**REQUIRED ACTION**
Each line in the records below, from the one that contains "O 9.748 10.666 6.761" to the one that contains "Al 1.059 2.227 8.485", should be reproduced exactly, the first and last included.
*** SOURCE RECORDS ***
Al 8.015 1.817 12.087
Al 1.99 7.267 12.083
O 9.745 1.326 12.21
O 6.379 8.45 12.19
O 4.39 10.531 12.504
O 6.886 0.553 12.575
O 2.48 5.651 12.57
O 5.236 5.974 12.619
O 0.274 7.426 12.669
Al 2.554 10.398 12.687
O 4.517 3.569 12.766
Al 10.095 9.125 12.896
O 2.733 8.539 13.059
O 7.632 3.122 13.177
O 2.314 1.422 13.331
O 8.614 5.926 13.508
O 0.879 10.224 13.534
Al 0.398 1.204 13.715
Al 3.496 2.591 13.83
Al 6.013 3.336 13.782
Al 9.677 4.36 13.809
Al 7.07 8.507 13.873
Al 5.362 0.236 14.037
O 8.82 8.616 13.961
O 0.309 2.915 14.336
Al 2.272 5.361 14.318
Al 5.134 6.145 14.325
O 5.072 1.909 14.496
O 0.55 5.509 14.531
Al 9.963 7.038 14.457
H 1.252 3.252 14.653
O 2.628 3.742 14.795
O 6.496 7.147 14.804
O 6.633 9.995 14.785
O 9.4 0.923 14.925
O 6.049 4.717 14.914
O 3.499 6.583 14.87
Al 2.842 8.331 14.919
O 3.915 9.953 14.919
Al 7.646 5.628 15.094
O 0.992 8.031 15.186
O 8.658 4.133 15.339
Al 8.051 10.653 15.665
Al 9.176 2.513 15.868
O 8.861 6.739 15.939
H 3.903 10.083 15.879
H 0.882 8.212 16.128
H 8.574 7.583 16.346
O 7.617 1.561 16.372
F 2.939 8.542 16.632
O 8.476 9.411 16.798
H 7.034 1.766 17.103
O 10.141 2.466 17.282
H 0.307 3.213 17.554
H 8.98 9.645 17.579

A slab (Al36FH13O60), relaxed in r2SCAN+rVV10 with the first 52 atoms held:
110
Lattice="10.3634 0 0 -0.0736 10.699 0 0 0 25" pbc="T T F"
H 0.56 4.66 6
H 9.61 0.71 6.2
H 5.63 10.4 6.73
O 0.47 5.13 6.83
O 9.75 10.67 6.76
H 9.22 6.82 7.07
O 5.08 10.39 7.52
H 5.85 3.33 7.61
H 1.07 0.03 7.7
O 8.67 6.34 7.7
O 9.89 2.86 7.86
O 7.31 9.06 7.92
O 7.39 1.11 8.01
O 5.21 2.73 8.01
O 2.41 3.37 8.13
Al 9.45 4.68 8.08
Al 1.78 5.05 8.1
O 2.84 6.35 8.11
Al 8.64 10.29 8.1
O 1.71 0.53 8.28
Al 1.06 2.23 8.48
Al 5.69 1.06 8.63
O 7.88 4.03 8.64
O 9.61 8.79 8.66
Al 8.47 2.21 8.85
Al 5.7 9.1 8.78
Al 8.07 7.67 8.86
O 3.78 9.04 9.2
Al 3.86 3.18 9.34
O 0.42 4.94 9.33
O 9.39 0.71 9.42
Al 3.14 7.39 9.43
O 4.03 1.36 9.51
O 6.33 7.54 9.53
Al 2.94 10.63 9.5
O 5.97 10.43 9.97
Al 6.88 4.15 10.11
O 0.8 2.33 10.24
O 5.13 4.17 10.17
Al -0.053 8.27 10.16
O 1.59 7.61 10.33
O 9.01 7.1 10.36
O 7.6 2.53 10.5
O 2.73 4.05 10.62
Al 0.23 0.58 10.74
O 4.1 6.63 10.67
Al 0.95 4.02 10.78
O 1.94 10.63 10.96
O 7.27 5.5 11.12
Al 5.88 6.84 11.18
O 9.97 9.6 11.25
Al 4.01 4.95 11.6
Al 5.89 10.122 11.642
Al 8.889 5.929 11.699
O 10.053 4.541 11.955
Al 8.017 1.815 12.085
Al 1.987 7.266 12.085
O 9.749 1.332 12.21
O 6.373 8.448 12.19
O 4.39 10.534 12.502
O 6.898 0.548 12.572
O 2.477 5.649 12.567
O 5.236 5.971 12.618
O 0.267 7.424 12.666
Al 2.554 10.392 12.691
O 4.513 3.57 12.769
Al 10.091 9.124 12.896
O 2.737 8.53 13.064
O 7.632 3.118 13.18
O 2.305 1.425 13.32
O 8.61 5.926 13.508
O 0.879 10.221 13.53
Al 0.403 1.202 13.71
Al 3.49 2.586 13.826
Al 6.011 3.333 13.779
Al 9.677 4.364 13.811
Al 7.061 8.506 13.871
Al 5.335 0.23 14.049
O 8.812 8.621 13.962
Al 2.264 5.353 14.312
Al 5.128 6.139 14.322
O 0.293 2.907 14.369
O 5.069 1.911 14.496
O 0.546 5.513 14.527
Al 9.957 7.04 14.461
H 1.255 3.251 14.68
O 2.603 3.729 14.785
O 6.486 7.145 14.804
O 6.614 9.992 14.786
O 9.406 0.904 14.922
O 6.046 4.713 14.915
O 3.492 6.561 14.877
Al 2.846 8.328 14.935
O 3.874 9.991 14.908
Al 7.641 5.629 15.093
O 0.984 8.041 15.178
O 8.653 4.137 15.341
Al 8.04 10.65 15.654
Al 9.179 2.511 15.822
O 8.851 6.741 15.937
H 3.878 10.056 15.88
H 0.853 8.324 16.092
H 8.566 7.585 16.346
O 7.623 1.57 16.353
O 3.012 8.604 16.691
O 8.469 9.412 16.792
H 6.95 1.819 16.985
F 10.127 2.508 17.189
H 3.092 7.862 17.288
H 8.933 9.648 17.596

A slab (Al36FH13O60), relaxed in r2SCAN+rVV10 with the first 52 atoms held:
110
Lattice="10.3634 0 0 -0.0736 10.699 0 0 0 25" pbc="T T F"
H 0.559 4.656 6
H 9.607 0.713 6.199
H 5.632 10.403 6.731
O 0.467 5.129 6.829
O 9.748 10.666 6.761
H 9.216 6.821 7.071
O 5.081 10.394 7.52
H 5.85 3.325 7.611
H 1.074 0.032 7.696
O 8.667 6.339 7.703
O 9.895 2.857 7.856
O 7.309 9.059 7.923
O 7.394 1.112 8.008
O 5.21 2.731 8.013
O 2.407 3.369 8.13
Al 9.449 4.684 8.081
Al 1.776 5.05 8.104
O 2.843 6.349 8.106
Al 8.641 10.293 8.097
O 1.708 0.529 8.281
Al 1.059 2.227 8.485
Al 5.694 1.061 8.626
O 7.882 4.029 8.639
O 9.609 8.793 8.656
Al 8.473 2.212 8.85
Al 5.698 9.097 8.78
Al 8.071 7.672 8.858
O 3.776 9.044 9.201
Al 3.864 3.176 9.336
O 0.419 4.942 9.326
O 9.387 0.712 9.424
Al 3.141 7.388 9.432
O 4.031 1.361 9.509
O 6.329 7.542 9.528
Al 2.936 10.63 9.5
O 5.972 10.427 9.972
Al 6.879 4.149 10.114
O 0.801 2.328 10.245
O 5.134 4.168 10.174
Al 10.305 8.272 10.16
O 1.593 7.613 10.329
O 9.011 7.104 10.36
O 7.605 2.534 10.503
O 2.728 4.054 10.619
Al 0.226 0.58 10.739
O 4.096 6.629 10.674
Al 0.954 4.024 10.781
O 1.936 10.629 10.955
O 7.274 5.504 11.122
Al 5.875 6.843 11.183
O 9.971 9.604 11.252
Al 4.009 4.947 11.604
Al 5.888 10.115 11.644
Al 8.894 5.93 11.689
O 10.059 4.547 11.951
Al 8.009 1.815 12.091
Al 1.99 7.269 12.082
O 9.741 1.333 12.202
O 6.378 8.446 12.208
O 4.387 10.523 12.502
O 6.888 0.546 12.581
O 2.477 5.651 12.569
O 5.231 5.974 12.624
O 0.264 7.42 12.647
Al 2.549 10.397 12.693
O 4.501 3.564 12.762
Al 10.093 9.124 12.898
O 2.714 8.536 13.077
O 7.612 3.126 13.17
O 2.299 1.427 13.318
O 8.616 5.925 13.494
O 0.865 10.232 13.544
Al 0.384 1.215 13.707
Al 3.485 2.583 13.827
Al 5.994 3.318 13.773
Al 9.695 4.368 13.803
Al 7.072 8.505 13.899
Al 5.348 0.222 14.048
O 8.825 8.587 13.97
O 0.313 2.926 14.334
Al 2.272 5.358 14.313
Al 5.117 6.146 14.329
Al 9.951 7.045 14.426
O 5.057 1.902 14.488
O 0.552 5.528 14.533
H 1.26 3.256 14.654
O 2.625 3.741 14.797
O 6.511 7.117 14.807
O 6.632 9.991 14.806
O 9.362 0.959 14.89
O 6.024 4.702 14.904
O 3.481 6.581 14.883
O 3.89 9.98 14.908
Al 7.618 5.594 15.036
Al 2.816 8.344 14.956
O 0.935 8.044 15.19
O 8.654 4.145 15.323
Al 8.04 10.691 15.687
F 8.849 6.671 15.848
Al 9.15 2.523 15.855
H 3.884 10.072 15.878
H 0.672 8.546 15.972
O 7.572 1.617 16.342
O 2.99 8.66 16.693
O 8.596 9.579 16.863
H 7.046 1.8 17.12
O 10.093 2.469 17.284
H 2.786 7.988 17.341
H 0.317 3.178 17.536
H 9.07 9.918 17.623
*** End of SOURCE RECORDS ***
**EXERCISE SOLUTION**
O 9.748 10.666 6.761
H 9.216 6.821 7.071
O 5.081 10.394 7.52
H 5.85 3.325 7.611
H 1.074 0.032 7.696
O 8.667 6.339 7.703
O 9.895 2.857 7.856
O 7.309 9.059 7.923
O 7.394 1.112 8.008
O 5.21 2.731 8.013
O 2.407 3.369 8.13
Al 9.449 4.684 8.081
Al 1.776 5.05 8.104
O 2.843 6.349 8.106
Al 8.641 10.293 8.097
O 1.708 0.529 8.281
Al 1.059 2.227 8.485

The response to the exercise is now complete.